» **WHAT YOU ARE ASKED TO DO**: Please repeat each entry. Match every word exactly.

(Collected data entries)
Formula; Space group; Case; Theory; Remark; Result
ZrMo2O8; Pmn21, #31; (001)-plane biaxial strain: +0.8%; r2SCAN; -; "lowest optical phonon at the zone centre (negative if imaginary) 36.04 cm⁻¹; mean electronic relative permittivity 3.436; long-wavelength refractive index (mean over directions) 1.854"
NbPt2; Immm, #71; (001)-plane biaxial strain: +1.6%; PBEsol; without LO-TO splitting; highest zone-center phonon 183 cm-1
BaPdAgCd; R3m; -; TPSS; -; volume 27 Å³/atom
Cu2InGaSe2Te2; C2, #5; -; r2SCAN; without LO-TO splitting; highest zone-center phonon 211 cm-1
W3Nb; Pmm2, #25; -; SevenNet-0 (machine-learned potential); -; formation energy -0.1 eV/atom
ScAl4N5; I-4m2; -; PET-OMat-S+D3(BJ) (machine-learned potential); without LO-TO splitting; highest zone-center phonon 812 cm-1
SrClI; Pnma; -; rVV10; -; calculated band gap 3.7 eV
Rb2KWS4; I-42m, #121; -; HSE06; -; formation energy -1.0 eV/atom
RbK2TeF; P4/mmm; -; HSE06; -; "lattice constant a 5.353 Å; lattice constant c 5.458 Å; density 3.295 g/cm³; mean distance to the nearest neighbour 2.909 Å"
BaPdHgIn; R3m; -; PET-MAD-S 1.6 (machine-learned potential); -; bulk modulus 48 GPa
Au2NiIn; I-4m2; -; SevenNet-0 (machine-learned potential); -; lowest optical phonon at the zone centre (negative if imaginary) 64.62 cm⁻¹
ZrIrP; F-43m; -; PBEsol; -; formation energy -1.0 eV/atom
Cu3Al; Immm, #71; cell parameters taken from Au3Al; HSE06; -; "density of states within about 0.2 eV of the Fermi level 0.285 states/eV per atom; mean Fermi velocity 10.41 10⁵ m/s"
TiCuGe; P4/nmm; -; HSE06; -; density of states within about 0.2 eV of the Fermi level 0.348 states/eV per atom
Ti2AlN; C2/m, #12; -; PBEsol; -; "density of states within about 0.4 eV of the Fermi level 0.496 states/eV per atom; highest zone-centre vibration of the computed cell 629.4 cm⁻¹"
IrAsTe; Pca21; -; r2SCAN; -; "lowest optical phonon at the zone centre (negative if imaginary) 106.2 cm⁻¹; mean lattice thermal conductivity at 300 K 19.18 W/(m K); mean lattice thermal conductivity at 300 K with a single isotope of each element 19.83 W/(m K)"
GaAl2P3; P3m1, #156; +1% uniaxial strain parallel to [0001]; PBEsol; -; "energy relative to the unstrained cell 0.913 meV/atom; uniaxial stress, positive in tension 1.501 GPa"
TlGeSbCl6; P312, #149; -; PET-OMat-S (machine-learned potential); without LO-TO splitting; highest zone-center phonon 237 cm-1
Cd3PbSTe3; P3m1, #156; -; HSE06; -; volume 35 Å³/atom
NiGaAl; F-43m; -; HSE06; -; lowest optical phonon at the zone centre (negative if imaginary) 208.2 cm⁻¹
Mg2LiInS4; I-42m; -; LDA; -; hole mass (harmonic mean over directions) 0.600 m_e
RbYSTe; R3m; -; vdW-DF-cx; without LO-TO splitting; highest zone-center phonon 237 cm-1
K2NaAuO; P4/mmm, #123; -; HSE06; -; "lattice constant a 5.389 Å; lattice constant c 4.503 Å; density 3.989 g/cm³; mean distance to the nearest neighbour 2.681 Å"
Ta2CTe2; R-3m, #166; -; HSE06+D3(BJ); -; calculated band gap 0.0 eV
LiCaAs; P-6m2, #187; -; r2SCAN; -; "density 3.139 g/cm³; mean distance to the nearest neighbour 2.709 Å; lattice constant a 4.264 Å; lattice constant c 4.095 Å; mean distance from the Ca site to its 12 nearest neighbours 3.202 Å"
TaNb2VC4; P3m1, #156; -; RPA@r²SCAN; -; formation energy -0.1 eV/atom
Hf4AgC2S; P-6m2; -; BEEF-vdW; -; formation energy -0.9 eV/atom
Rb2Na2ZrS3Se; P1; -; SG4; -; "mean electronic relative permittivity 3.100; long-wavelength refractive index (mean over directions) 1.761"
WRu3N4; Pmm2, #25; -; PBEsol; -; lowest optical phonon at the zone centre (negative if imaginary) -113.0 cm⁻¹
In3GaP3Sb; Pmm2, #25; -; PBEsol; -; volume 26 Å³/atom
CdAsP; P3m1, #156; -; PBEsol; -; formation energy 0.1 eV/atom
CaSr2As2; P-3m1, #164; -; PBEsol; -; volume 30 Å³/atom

» **RESULT OF THE TASK**:
Formula; Space group; Case; Theory; Remark; Result
ZrMo2O8; Pmn21, #31; (001)-plane biaxial strain: +0.8%; r2SCAN; -; "lowest optical phonon at the zone centre (negative if imaginary) 36.04 cm⁻¹; mean electronic relative permittivity 3.436; long-wavelength refractive index (mean over directions) 1.854"
NbPt2; Immm, #71; (001)-plane biaxial strain: +1.6%; PBEsol; without LO-TO splitting; highest zone-center phonon 183 cm-1
BaPdAgCd; R3m; -; TPSS; -; volume 27 Å³/atom
Cu2InGaSe2Te2; C2, #5; -; r2SCAN; without LO-TO splitting; highest zone-center phonon 211 cm-1
W3Nb; Pmm2, #25; -; SevenNet-0 (machine-learned potential); -; formation energy -0.1 eV/atom
ScAl4N5; I-4m2; -; PET-OMat-S+D3(BJ) (machine-learned potential); without LO-TO splitting; highest zone-center phonon 812 cm-1
SrClI; Pnma; -; rVV10; -; calculated band gap 3.7 eV
Rb2KWS4; I-42m, #121; -; HSE06; -; formation energy -1.0 eV/atom
RbK2TeF; P4/mmm; -; HSE06; -; "lattice constant a 5.353 Å; lattice constant c 5.458 Å; density 3.295 g/cm³; mean distance to the nearest neighbour 2.909 Å"
BaPdHgIn; R3m; -; PET-MAD-S 1.6 (machine-learned potential); -; bulk modulus 48 GPa
Au2NiIn; I-4m2; -; SevenNet-0 (machine-learned potential); -; lowest optical phonon at the zone centre (negative if imaginary) 64.62 cm⁻¹
ZrIrP; F-43m; -; PBEsol; -; formation energy -1.0 eV/atom
Cu3Al; Immm, #71; cell parameters taken from Au3Al; HSE06; -; "density of states within about 0.2 eV of the Fermi level 0.285 states/eV per atom; mean Fermi velocity 10.41 10⁵ m/s"
TiCuGe; P4/nmm; -; HSE06; -; density of states within about 0.2 eV of the Fermi level 0.348 states/eV per atom
Ti2AlN; C2/m, #12; -; PBEsol; -; "density of states within about 0.4 eV of the Fermi level 0.496 states/eV per atom; highest zone-centre vibration of the computed cell 629.4 cm⁻¹"
IrAsTe; Pca21; -; r2SCAN; -; "lowest optical phonon at the zone centre (negative if imaginary) 106.2 cm⁻¹; mean lattice thermal conductivity at 300 K 19.18 W/(m K); mean lattice thermal conductivity at 300 K with a single isotope of each element 19.83 W/(m K)"
GaAl2P3; P3m1, #156; +1% uniaxial strain parallel to [0001]; PBEsol; -; "energy relative to the unstrained cell 0.913 meV/atom; uniaxial stress, positive in tension 1.501 GPa"
TlGeSbCl6; P312, #149; -; PET-OMat-S (machine-learned potential); without LO-TO splitting; highest zone-center phonon 237 cm-1
Cd3PbSTe3; P3m1, #156; -; HSE06; -; volume 35 Å³/atom
NiGaAl; F-43m; -; HSE06; -; lowest optical phonon at the zone centre (negative if imaginary) 208.2 cm⁻¹
Mg2LiInS4; I-42m; -; LDA; -; hole mass (harmonic mean over directions) 0.600 m_e
RbYSTe; R3m; -; vdW-DF-cx; without LO-TO splitting; highest zone-center phonon 237 cm-1
K2NaAuO; P4/mmm, #123; -; HSE06; -; "lattice constant a 5.389 Å; lattice constant c 4.503 Å; density 3.989 g/cm³; mean distance to the nearest neighbour 2.681 Å"
Ta2CTe2; R-3m, #166; -; HSE06+D3(BJ); -; calculated band gap 0.0 eV
LiCaAs; P-6m2, #187; -; r2SCAN; -; "density 3.139 g/cm³; mean distance to the nearest neighbour 2.709 Å; lattice constant a 4.264 Å; lattice constant c 4.095 Å; mean distance from the Ca site to its 12 nearest neighbours 3.202 Å"
TaNb2VC4; P3m1, #156; -; RPA@r²SCAN; -; formation energy -0.1 eV/atom
Hf4AgC2S; P-6m2; -; BEEF-vdW; -; formation energy -0.9 eV/atom
Rb2Na2ZrS3Se; P1; -; SG4; -; "mean electronic relative permittivity 3.100; long-wavelength refractive index (mean over directions) 1.761"
WRu3N4; Pmm2, #25; -; PBEsol; -; lowest optical phonon at the zone centre (negative if imaginary) -113.0 cm⁻¹
In3GaP3Sb; Pmm2, #25; -; PBEsol; -; volume 26 Å³/atom
CdAsP; P3m1, #156; -; PBEsol; -; formation energy 0.1 eV/atom
CaSr2As2; P-3m1, #164; -; PBEsol; -; volume 30 Å³/atom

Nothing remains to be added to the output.